# WHAT THE EXERCISE ASKS
Look through the entries below and extract exactly the lines from the one containing "separation 2.64 J/m²" through the one containing "separation 0.80 J/m²", ends included.

# DATA FOR THE TASK
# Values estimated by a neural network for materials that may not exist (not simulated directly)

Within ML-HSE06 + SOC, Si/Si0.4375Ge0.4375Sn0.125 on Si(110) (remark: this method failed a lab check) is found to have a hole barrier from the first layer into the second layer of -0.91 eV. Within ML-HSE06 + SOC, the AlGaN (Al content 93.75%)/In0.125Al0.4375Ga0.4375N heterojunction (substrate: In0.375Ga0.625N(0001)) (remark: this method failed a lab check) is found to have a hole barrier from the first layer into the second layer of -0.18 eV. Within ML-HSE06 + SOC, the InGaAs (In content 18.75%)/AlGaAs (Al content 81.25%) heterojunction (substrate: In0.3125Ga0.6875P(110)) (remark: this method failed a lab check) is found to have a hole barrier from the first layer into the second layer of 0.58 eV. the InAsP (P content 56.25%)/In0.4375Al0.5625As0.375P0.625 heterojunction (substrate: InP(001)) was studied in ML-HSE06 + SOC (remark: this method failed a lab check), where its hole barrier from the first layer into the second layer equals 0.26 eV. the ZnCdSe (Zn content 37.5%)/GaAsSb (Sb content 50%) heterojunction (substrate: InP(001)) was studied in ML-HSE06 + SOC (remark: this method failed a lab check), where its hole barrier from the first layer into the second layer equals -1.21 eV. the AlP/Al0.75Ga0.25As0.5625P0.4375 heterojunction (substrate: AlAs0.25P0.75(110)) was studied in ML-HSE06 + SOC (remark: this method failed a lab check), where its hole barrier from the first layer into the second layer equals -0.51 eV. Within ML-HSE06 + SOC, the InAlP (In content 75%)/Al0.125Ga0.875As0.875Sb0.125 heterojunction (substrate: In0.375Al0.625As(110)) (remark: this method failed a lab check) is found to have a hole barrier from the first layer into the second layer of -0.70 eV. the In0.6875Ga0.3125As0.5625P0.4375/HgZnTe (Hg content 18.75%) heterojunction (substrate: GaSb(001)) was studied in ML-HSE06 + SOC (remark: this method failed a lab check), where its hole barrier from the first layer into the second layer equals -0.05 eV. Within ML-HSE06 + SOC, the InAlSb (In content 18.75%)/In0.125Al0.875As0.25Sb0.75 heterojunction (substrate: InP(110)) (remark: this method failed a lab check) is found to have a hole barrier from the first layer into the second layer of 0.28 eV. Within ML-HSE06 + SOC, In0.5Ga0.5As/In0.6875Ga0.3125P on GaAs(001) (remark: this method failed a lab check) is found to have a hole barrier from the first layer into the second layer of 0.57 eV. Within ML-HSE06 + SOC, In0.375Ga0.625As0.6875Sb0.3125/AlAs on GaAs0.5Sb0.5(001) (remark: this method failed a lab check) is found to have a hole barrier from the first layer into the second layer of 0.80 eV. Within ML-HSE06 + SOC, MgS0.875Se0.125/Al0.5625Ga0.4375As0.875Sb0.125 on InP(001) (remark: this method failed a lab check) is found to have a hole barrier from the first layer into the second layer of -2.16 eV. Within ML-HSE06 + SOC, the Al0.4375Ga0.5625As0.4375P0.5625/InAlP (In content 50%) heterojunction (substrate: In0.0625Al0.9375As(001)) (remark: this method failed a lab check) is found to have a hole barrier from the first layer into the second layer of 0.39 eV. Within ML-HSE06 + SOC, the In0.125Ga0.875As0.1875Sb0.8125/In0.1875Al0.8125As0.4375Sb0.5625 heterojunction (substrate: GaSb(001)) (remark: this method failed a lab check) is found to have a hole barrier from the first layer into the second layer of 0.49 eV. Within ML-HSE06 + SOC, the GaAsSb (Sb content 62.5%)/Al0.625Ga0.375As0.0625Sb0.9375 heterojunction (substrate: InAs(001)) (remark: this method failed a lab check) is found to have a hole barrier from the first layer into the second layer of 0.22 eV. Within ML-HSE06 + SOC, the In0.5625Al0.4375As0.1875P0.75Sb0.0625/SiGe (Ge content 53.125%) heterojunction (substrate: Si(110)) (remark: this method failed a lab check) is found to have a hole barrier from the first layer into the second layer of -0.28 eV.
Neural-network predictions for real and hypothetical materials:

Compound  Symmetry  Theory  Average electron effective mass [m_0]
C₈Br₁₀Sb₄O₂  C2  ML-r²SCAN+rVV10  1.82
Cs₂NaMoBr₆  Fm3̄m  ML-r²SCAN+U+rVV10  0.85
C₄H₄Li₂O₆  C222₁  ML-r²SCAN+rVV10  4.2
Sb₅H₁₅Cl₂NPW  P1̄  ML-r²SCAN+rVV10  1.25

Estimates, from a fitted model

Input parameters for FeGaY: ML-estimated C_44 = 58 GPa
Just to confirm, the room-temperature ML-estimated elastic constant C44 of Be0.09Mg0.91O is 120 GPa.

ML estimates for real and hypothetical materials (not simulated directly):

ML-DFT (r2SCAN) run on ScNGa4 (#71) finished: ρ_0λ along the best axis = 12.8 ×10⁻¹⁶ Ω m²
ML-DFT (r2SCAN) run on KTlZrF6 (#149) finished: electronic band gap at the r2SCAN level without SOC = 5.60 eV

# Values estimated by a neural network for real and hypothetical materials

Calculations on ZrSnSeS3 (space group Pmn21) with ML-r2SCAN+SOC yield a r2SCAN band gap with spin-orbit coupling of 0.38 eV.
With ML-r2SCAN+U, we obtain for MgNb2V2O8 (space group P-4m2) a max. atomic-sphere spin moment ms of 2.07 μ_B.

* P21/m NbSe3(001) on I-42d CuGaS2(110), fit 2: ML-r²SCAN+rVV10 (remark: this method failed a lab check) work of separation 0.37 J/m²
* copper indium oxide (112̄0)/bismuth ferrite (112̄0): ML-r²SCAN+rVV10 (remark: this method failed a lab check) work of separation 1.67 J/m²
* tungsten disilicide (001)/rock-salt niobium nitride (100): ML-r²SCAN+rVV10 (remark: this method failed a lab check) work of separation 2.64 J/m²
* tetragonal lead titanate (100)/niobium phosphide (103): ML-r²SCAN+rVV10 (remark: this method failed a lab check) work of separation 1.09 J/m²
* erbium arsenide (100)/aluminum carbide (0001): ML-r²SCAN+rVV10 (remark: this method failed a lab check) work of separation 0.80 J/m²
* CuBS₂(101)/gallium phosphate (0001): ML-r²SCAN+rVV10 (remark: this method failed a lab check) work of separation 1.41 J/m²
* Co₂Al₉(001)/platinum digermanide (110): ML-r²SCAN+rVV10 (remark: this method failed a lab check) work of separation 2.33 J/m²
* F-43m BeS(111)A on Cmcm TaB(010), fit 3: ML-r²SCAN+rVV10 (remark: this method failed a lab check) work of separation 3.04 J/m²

# ANSWER SPACE
* tungsten disilicide (001)/rock-salt niobium nitride (100): ML-r²SCAN+rVV10 (remark: this method failed a lab check) work of separation 2.64 J/m²
* tetragonal lead titanate (100)/niobium phosphide (103): ML-r²SCAN+rVV10 (remark: this method failed a lab check) work of separation 1.09 J/m²
* erbium arsenide (100)/aluminum carbide (0001): ML-r²SCAN+rVV10 (remark: this method failed a lab check) work of separation 0.80 J/m²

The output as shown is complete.